◆ Goal of the exercise: Copy each line of the records that holds the string "positive".

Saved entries
┌────────

Predictions of a model fitted to DFT for materials that may not exist (not calculations)

1. NdPS (Pnma): ML-r²SCAN+rVV10 hole mass 0.88 m_e
2. K2SrP2O6 (C2/m), (100) surface: ML-r²SCAN surface energy 0.47 J/m2
3. V5NbO12 (C2/m), neutral O vacancy, O-rich: ML-r²SCAN formation energy 3.81 eV
4. Mg₂Ni(1 1 1) surface (Fm3̄m, #225): ML-RPBE adsorption energy of H by RPBE -0.45 eV
5. K16SbAs7W4O40 (P21/m): ML-HSE06 electronic permittivity 2.64
6. Fr4MnBr6 (R-3c): ML-r²SCAN+U estimated band gap 3.75 eV
7. SrPbTi2O6 (Pnma), neutral O vacancy, O-rich: ML-r²SCAN formation energy 4.93 eV
8. WB2O6 (Pnma): ML-r²SCAN formation energy -2.37 eV/atom
9. LiB₆C(0 0 1) surface (Cmce, #64), from the bulk band edges: ML-r²SCAN ionization energy 5.48 eV
10. SnIrRhMg (F4̄3m, #216): ML-r²SCAN bulk modulus 181 GPa
11. niobium silicon tungsten oxide glass (Si/(Nb+Si+W) = 0.3, W/(Nb+Si+W) = 0.16): ML-r²SCAN with HSE06's shift (remark: a learned potential made the glass; this method failed a lab check) estimated Tauc gap 4.21 eV
12. Au₃Ga/a-ZrO₂ interface: ML-r²SCAN (remark: a learned potential made the glass) unrelaxed work of separation 0.97 J/m²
# Properties predicted by machine learning for real and hypothetical materials

Compound & Symmetry & Case & Functional & Remark & Result \\
\hline
non-crystalline Si$_{21.3}$Al$_{9.8}$B$_{4.9}$Lu$_{4.9}$O$_{33.1}$N$_{26}$ & - & - & ML-r2SCAN with HSE06's shift & a learned potential made the glass; this method failed a lab check & refractive index at a wavelength of 633 nm 1.82 \\
Li2MgSbH2Pd7 & P2/m & - & ML-r2SCAN & - & ρ 8.8 g/cc \\
Fe4Te4I3Br21 & C2 & - & ML-r2SCAN+U+rVV10 & - & splitting between the lowest CB and the next like-spin CB 0.0 eV \\
CaSnOs6Pb8O31 & R3m & - & ML-r2SCAN & - & spontaneous magnetization 0.01 T \\
K$_2$CuAuBr$_6$ & I4/mmm & - & ML-r2SCAN+rVV10 & - & maximum phonon gap 54 cm^-1 \\
SrBi$_2$F$_8$ & I422 & - & ML-r2SCAN & - & highest longitudinal piezoelectric coefficient g 9 mV m/N \\
wurtzite-derived Mg$_2$PN$_3$ & - & interstitial copper (Cu$_{i}$), in the growth regime where the defect forms most readily & ML-r2SCAN with HSE06 band edges & further charges may be stable & formation energy at the VBM for charge state +2 1.9 eV \\
TaMo$_3$Ga$_2$C$_2$ & P3m1 & - & ML-r2SCAN & - & minimum plasma frequency 2.4 eV \\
Neural-network predictions for known or invented materials

Compound  Space group  System  Functional  Remark  Result
AlSb/Zn0.0625Mg0.9375Se on AlSb(001)  -  -  ML-HSE06 + SOC  this method failed a lab check  valence band offset ΔE_v (positive if lower in the second layer) 1.92 eV
Ni2HfO4  Fd-3m  Hf_Ni + Ni_Hf antisite pair, charge: 0  ML-r2SCAN+U  -  formation energy of a pair of neighbouring anti-site defects 1.51 eV
CuS on a GaAs(001) substrate  -  -  ML-r2SCAN with HSE06 band edges  this method failed a lab check  electron Schottky barrier 0.79 eV
Ti5MoCo4  P4/mmm  (001) surface  ML-PBEsol  -  E_vac − E_F 4.02 eV
LaSc4S6  Cmcm  La_i diffusion, path: the easiest  ML-r2SCAN on a learned potential's paths  -  migration energy barrier 1.81 eV
Ca8PrAl2Ga12  R-3m  -  ML-r²SCAN  -  formation energy -0.51 eV atom⁻¹
Cs2NbCl4F2  I4/mmm  -  ML-r2SCAN+rVV10  -  effective mass of a hole (m*_h) 31.6 m_0
CsHfO2F  P4/mmm  -  ML-r2SCAN+rVV10  -  average electron effective mass 0.57 m_0
Hf4In2Si3Ni39Pd6  P4/mmm  -  ML-PBEsol  -  shear elastic modulus 89 GPa
Mg(0001) on N-ended Ta2N(−12−11) (ε-Fe2N structure)  -  -  ML-r2SCAN+rVV10  this method failed a lab check  ideal work of separation (W_sep) 2.16 J/m²
Na3C6O2N8H  C2/c  -  ML-r²SCAN  -  predicted band gap E_g 3.36 eV
AlN/Cd0.125Zn0.875O on GaN(0001)  -  -  ML-HSE06 + SOC  this method failed a lab check  conduction band offset ΔE_c (positive if lower in the first layer) -1.58 eV
NiAl(110)–B-terminated HfB2(0001) interface  -  -  ML-r2SCAN+rVV10  this method failed a lab check  ideal work of separation (W_sep) 4.06 J/m²
CoAl(110)–Nb2O5(111) interface  -  -  ML-r2SCAN+rVV10 with HSE06 band edges  -  electron Schottky barrier 0.44 eV
Ni13Al2  P-1  -  ML-r²SCAN  -  formation energy -0.17 eV atom⁻¹
non-crystalline La2O3-Ta2O5-SiO2 (molar ratio 70.8:17.9:11.3)  -  -  ML-r²SCAN  a learned potential made the glass  E_form -3.41 eV atom⁻¹
GaHgGe2SbTeS3  P2_1/c  -  ML-GW (G0W0 from HSE06)  -  predicted band gap E_g 1.37 eV
Na2Mo4Ra4SiO16F6  C2/m  -  ML-r2SCANh  -  static relative permittivity 9.9
Cu2InAlS4  I-42m  substitutional Sn impurity at the In site  ML-DD-RSH-CAM  further charges may be stable  transition level ε(-1/0) measured from the VBM 1.94 eV
Sr2CaSO6  P21/c  (010) surface, from the bulk band edges  ML-r²SCAN  -  IP 6.17 eV
Er2SiBrCl  P-3m1  -  ML-r2SCAN+U+rVV10  -  shear elastic modulus 18.8 GPa
monolayer ZrSe2 contacted by TiTe2  -  -  ML-r2SCAN+rVV10  -  ideal work of separation (unrelaxed) 0.27 J/m²
CoPt5  Amm2  -  ML-r²SCAN  -  electron-phonon resistivity at 300 K 12.8 μΩ cm
CuGaTe4Cl4  P2_1/c  -  ML-r2SCAN+rVV10  -  predicted band gap E_g 1.05 eV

# Properties predicted by machine learning for possibly hypothetical materials (not calculations)

With ML-r2SCAN meta-GGA, we obtain for Au1 Cs3 Pb1 Si1 (space group I4$_{1}$/a) a Young's modulus (Y) of 16.1 GPa. Calculations on Ca4 Cu3 In3 Ni9 (space group P2/m) with ML-r2SCAN meta-GGA yield a Young's modulus (Y) of 121 GPa. Calculations on Lu4S3Br4O (space group P4/mbm) with ML-r2SCAN+rVV10 yield a Young's modulus (Y) of 59 GPa. Calculations on CaLu3Fe4Al8 (space group R-3m) with ML-r2SCAN meta-GGA yield a Young's modulus (Y) of 162 GPa. Calculations on Co1 Mg2 Mn5 O11 (space group P$\bar{1}$) with ML-r2SCAN+U yield a Young's modulus (Y) of 164 GPa. Calculations on Sr14Ca3La3Bi5TeSe12 (space group P31m) with ML-r2SCAN meta-GGA yield a Young's modulus (Y) of 67 GPa. With ML-DFT (PBEsol), we obtain for Ir1 Lu1 Ni2 Si1 (space group P4mm) a Young's modulus (Y) of 180 GPa. With ML-r2SCAN meta-GGA, we obtain for Be13 Dy1 (space group Fm$\bar{3}$c) a Young's modulus (Y) of 286 GPa.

└────────

◆ Answer for this exercise:
AlSb/Zn0.0625Mg0.9375Se on AlSb(001)  -  -  ML-HSE06 + SOC  this method failed a lab check  valence band offset ΔE_v (positive if lower in the second layer) 1.92 eV
AlN/Cd0.125Zn0.875O on GaN(0001)  -  -  ML-HSE06 + SOC  this method failed a lab check  conduction band offset ΔE_c (positive if lower in the first layer) -1.58 eV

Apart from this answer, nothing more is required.